In the listing below, print exactly the lines between the line holding "NiZrHfGeSi; Cm, #8;" and the line holding "In₃Zr₅; Cmmm, #65;", inclusive, and no more.

• _PROVIDED RECORDS_:
BEGIN

[r2SCAN] ScRhZn11 (C2/m): field gradient Vzz (Sc) = -1.53 ×10²¹ V/m², field gradient's asymmetry (Sc) = 0.13, quadrupole coupling size (Sc) = 8.14 MHz, highest NQR line (Sc) = 1.74 MHz, field gradient Vzz (Rh) = -1.41 ×10²¹ V/m², field gradient's asymmetry (Rh) = 0.27
[r²SCAN+U] Rb2UBr2Cl4 (C2/m): hole mass (at 5° from a) = 12 m_e, hole mass (along b) = 22 m_e, hole mass (at 5° from the normal to the ab plane) = 46 m_e
[r2SCAN] ScMgAg (Pnma): volume = 20.7 Å³ per atom
[r2SCAN] Ba3AgAu (P-1): states at Fermi level with spin-orbit coupling = 0.87 per eV per atom
[r2SCAN] MgZrNi (Cmcm): states at the Fermi level = 0.48 per eV per atom
[r2SCAN] RbBa2AcF8 (I-4m2): volume = 19.6 Å³ per atom
[r2SCAN] Y4SiCBi (Cmcm): mean Bader charge (Y) = 1.63 e, mean Bader charge (Si) = -2.29 e, mean Bader charge (C) = -2.31 e, mean Bader charge (Bi) = -1.93 e
[r²SCAN+rVV10] Ga2TeSeS (Cc): hole mass (at 13° from the normal to the ab plane) = 0.36 m_e, hole mass (at 13° from a) = 1.4 m_e, hole mass (along b) = 3.1 m_e
[r²SCAN shifted to the HSE06 gap] Eu2(CN2)F2 (P-3m1): theoretical onset above band gap = 0.14 eV, onset of direct absorption at 10 per μm = 3.12 eV, direct absorption at 589 nm = 0.00 per μm, efficiency of an ideal solar cell 0.5 μm thick by direct absorption = 15.2 %
[r²SCAN+U] Ce2Ge3O9 (P-1): mean Bader basin volume (Ce) = 17.5 Å³, mean Bader basin volume (Ge) = 6.9 Å³, mean Bader basin volume (O) = 13.0 Å³
[r²SCAN+rVV10] C3H5KN2O5 (Pnnm): formation energy = -1.00 eV per atom
[r²SCAN+rVV10] Nb2Se9 (C2/c): volume = 25.9 Å³ per atom
[r2SCAN] Pd2CuAu3 (Cmmm): resistivity times mean free path along worst axis = 13.7 ×10⁻¹⁶ Ω m²
[r2SCAN] Sr3Rh2Ga9 (Immm): field gradient Vzz (Rh) = 4.57 ×10²¹ V/m², field gradient's asymmetry (Rh) = 0.36
[r²SCAN+U] TlCeBr4 (C2/c): sizes of spin moments (with spin-orbit coupling, Ce) = 0.99 μB, net spin moment (with spin-orbit coupling) = 0.99 μB per formula unit
[r2SCAN] Y3Zn2In9 (Immm): colour CIELAB (L*) = 85, colour CIELAB (a*) = 1, colour CIELAB (b*) = -1, colour CIELAB (C*) = 1
[r²SCAN+rVV10] La6Sn2GeTe3 (C2/m): states at the Fermi level per eV per atom of its element (La 5d) = 0.14, states at the Fermi level per eV per atom of its element (La 4f) = 0.028, states at the Fermi level per eV per atom of its element (Sn 5s) = 0.00, states at the Fermi level per eV per atom of its element (Sn 5p) = 0.25, states at the Fermi level per eV per atom of its element (Ge 4s) = 0.00, states at the Fermi level per eV per atom of its element (Ge 4p) = 0.11
[r2SCAN] AgRh2S4 (Fd-3m): mean Bader basin volume (Ag) = 21.1 Å³, mean Bader basin volume (Rh) = 14.1 Å³, mean Bader basin volume (S) = 19.8 Å³
[r2SCAN] IrPtCuAl (F-43m): elastic constant (C11) = 297 GPa, elastic constant (C12) = 205 GPa, elastic constant (C44) = 130 GPa
[r²SCAN+rVV10] Au5Bi6 (C2/m): volume = 25.1 Å³ per atom
[r2SCAN] ordered Hg0.2Cd0.8O (C2/m): mean Bader charge (Hg) = 0.96 e, mean Bader charge (Cd) = 1.26 e, mean Bader charge (O) = -1.20 e
[r²SCAN+rVV10] (C4H4N2)(C4H4O4) (P-1): field gradient Vzz (N) = -9.00 ×10²¹ V/m², field gradient's asymmetry (N) = 0.46, quadrupole coupling size (N) = 4.45 MHz, highest NQR line (N) = 3.85 MHz
[r²SCAN+rVV10 shifted to the HSE06 gap] Tl2InBr3 (R-3c): refractive index at 589 nm (across c) = 2.42, refractive index at 589 nm (along c) = 2.62
[r2SCAN] VFePt2 (P4/mmm): permittivity at 633 nm (ε1) = -0.36, permittivity at 633 nm (ε2) = 36
[r²SCAN+rVV10] KLiPbCl6 (P312): field gradient Vzz (K) = -0.75 ×10²¹ V/m², field gradient's asymmetry (K) = 0.00, quadrupole coupling size (K) = 1.09 MHz, highest NQR line (K) = 0.544 MHz, field gradient Vzz (Li) = 0.00 ×10²¹ V/m², field gradient Vzz (Pb) = -0.38 ×10²¹ V/m²
[r2SCAN] Ta2RuB2 (P4/mnc): states at Fermi level with spin-orbit coupling = 0.43 per eV per atom, cohesive energy with spin-orbit coupling = 7.44 eV/atom
[r2SCAN] Ir2PtZn6 (P6/mmm): interband ε2 (3 eV) = 6.9, interband ε2 (5 eV) = 12
[r²SCAN+rVV10] Cs3TmBi2S6 (C2/m): electrons per atom (filled shells, Cs 5p) = 6.0, band centre from the valence band top (filled shells, Cs 5p) = -8.31 eV, electrons per atom (filled shells, Tm 5d) = 1.8, electrons per atom (filled shells, Bi 6s) = 2.0, band centre from the valence band top (filled shells, Bi 6s) = -9.54 eV, electrons per atom (filled shells, Bi 6p) = 2.1
[r2SCAN] NiPd4Al (Cmmm): electrons per atom (filled shells, Ni 3d) = 8.7, band centre from the Fermi level (filled shells, Ni 3d) = -1.94 eV, electrons per atom (filled shells, Pd 4d) = 9.4, band centre from the Fermi level (filled shells, Pd 4d) = -3.03 eV, electrons per atom (filled shells, Al 3p) = 2.1, band centre from the Fermi level (filled shells, Al 3p) = -4.22 eV
[r2SCAN] SrMgAl2 (Cmcm): absorption of a small sphere in water (400 to 700 nm) = 14 μm²/μm³, absorption of a small sphere in water (700 to 1350 nm) = 4.1 μm²/μm³
[r2SCAN] NiCu2Al3 (P4/mmm): absorption of a small sphere in water (400 to 700 nm) = 13 μm²/μm³, absorption of a small sphere in water (700 to 1350 nm) = 4.7 μm²/μm³
[r2SCAN] Pd6Au5Al (Cmmm): unscreened plasma energy of free electrons = 5.71 eV, plasmonic quality −ε1/ε2 at 633 nm = 0.48, sunlight absorbed by an opaque piece = 35 %, daylight through a 10 nm film = 27 %, width of hyperbolic range = 0.00 eV, mean interband ε2 from 800 to 2500 nm = 30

compound; space group; case; lab value; method; remark; result
Nb₂PtS₆; C2/m, #12; 2D slab, 2 ML; -; DFT (LDA); -; N(E) within ~0.2 eV of E_F 0.153 states/eV per atom
La6Ir2PtNi; R3; neutral Ir vacancy (next to 6 La and 1 Ni), 30-atom cell; -; r²SCAN+rVV10; -; N(E) within ~0.4 eV of E_F 0.827 states/eV per atom
ThCrS3; Pnma; (001) surface, 5.8 Å film; -; DFT-r2SCAN; not the ground state; magnetic moment 0.80 μB per atom
ordered ZrBr₀.₅Cl₂.₅; Amm2, #38; -; -; rev-vdW-DF2; -; N(E) within ~0.4 eV of E_F 0.547 states/eV per atom
Sn₃Pt₂MgSr₂; Cm, #8; -; -; DFT-PBEsol; -; Θ_D (elastic) 231.5 K
Ge₅Si₂C₉; Pm, #6; -; -; DFT-PBEsol; -; "unit cell dimension a 6.002 Å; b lattice parameter 2.774 Å; unit-cell edge length c 11.10 Å; conventional unit cell angle β 102.6 degrees"
ordered In₀.₇₅Ga₀.₂₅Se₀.₅S₀.₅; Cm, #8; neutral sulfur interstitial (Sᵢ), periodic cell with 24 atoms; -; r²SCAN+D3(BJ); -; maximum host-atom displacement 1.103 Å
NiPdHf₃Si₃; Amm2, #38; neutral palladium antisite on the hafnium site (Pd_{Hf}) (next to 6 Hf, 4 Pd and 5 Si), relative to the pure elements, supercell of 48 atoms; -; DFT-r2SCAN; -; ΔE_f 1.52 eV
HfZrV4; F-43m; -; -; DFT (LDA); -; N(E) within ~0.4 eV of E_F 1.888 states/eV per atom
Nb2TiVS5O3; Cm; -; -; DFT-r2SCAN; -; "mean interatomic distance between oxygen and its 3 nearest neighbouring atoms 2.135 Å; mean interatomic distance between sulfur and its 3 nearest neighbouring atoms 2.444 Å"
ZrTa2; P63/mmc; -; -; EAM (force field); -; "C44 37.66 GPa; Poisson's ratio (Voigt–Reuss–Hill average) 0.358; polycrystalline longitudinal elastic wave velocity v_l 4.036 km/s; aggregate shear-wave velocity V_S 1.896 km/s; Θ_D (elastic) 233.1 K"
ZnPt₅Mn₂; -; thin film exposing the (100) face, ≈8-Å-thick layer, film plane {110} in the underlying cubic frame, outermost Mn exchanged for V; -; BEEF-vdW; -; "N(E) within ~0.2 eV of E_F 0.673 states/eV per atom; spin polarization near E_F 28.12 %; highest spin magnetic moment among all atomic sites 3.869 μB"
PtIn5; I4/mcm; -; -; DFT-PBEsol; -; lowest Γ-point phonon frequency excluding acoustic modes (imaginary reported as negative) 44.86 cm⁻¹
K2BiSbS2Se2; Cm; -; -; DFT-PBEsol; -; "hole effective mass m_h* harmonically averaged over directions 0.917 m_e; formation energy referenced to the Cm phases of KBiSSe and KSbSSe 1.784 meV atom⁻¹"
ordered CdTe₀.₂₅Se₀.₅S₀.₂₅; Cm, #8; -; -; DFT-r2SCAN; -; formation energy -0.70 eV per atom
VMo₂WS₈; P6̄m2, #187; neutral oxygen interstitial (Oᵢ), periodic cell with 36 atoms; -; rVV10; -; "N(E) within ~0.4 eV of E_F 0.161 states/eV per atom; spin polarization near E_F -29.52 %; total spin magnetic moment of the cell 2.498 μB; highest spin magnetic moment among all atomic sites 0.760 μB"
GaCo₄; I4/m, #87; -; -; DFT-PBEsol; -; average volume per atom 10.8 A^3/atom
Cu₂MgBa; P6₃/mmc, #194; manganese incorporated on the copper sublattice (Mn_{Cu}), substituted fraction x = 1/16; -; DFT-r2SCAN; -; substitutional energy 0.61 eV
Cu₂CsCl₂I; P2₁/m, #11; neutral chlorine interstitial (Clᵢ), periodic cell with 24 atoms; -; DFT-r2SCAN; -; maximum host-atom displacement 1.291 Å
ordered FeSbSe₀.₇₅S₀.₂₅; P1, #1; -; -; MS-PBEl; doubtful; electron band mass 1.80 m_e
pyrite-type ZnO2; -; substitutional B impurity at the Zn site, 1-in-8 replacement; -; SevenNet-l3i5 (machine-learned potential); -; substitutional energy -0.24 eV
beta-B2O3; Cmc21; -; B2O3 (phase not stated): band gap = 9.0 eV; DD-r²SCANH; -; "calculated maximum bandgap in the neighbourhood of the Fermi energy 12.78 eV; calculated ε(lowest unoccupied) − ε(highest occupied) 12.78 eV"
VMn₂S₄; C2/m, #12; -; -; DFT-PBEsol; without LO-TO splitting; highest Γ-point phonon frequency 376 cm⁻¹
ordered InTe₀.₂₅Se₀.₃₇₅S₀.₃₇₅; Pm, #6; neutral selenium antisite on the sulfur site (Se_{S}) (site 2 of 3), periodic cell with 32 atoms; -; GW (G0W0 from r²SCAN); -; "calculated maximum bandgap in the neighbourhood of the Fermi energy 1.278 eV; calculated ε(lowest unoccupied) − ε(highest occupied) 1.278 eV"
RuSc₂GeSi(010) surface; C2/m, #12; d_slab = 8.1 Å; -; HISS; -; workfunction 4.11 eV
Ti₂NbSe₆; C2/m, #12; -; -; r²SCAN+SOC; -; calculated E_gap 0.00 eV
ordered Sr₀.₁₂₅Ca₀.₈₇₅; Fm3̄m, #225; barium incorporated on the strontium sublattice (Ba_{Sr}), substituted fraction x = 1/4; -; DFT-HSE06; -; substitutional energy 0.14 eV
orthorhombic calcium titanate; Pnma, #62; lutetium incorporated on the calcium sublattice (Lu_{Ca}), substituted fraction x = 1/8; -; r²SCAN+SOC; -; substitutional energy -0.70 eV
NiZrHfGeSi; Cm, #8; -; -; DFT-PBEsol; -; "N(E) within ~0.4 eV of E_F 0.514 states/eV per atom; formation energy referenced to the C2/m phases of Hf₂NiGeSi and Zr₂NiGeSi 0.618 meV atom⁻¹"
Sn₃In₅Au₂Cu₂; Fmm2, #42; -; -; HSE12s; -; calculated E_gap 0.00 eV
In₃Zr₅; Cmmm, #65; magnesium incorporated on the indium sublattice (Mg_{In}) (next to 4 In and 8 Zr), doped with 16.7% magnesium; -; mBEEF; -; N(E) within ~0.4 eV of E_F 0.896 states/eV per atom
RaPo(110) surface; Fm3̄m, #225; d_slab = 12.9 Å; -; DFT-HSE06; -; calculated E_gap 1.47 eV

END

• _OUTPUT FOR THIS TASK_:
NiZrHfGeSi; Cm, #8; -; -; DFT-PBEsol; -; "N(E) within ~0.4 eV of E_F 0.514 states/eV per atom; formation energy referenced to the C2/m phases of Hf₂NiGeSi and Zr₂NiGeSi 0.618 meV atom⁻¹"
Sn₃In₅Au₂Cu₂; Fmm2, #42; -; -; HSE12s; -; calculated E_gap 0.00 eV
In₃Zr₅; Cmmm, #65; magnesium incorporated on the indium sublattice (Mg_{In}) (next to 4 In and 8 Zr), doped with 16.7% magnesium; -; mBEEF; -; N(E) within ~0.4 eV of E_F 0.896 states/eV per atom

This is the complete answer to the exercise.